- [INSTRUCTIONS FOR THE TASK]:
Say how many lines below hold the word "shows"; give the number by itself.

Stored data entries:
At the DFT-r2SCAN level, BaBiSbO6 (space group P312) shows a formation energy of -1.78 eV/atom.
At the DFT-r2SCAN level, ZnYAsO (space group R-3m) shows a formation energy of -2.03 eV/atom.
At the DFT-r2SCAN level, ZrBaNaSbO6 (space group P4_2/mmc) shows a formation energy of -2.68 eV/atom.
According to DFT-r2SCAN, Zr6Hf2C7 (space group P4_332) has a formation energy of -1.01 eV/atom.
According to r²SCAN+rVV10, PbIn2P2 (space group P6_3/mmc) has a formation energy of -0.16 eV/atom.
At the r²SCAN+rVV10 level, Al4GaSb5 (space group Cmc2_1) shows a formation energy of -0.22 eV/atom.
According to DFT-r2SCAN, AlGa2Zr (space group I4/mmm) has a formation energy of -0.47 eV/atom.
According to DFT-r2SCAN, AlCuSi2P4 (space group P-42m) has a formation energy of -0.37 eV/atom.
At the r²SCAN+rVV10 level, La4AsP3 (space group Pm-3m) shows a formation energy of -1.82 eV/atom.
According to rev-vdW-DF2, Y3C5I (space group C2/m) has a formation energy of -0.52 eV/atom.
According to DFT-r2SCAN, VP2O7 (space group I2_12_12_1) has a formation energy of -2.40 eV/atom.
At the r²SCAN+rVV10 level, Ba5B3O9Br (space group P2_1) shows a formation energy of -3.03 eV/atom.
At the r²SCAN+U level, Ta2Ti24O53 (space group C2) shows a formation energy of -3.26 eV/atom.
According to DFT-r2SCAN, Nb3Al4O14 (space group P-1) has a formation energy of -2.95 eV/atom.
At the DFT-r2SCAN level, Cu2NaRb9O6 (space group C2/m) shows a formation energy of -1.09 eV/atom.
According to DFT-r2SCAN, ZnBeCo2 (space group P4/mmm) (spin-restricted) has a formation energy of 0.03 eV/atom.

- [SOLUTION]:
8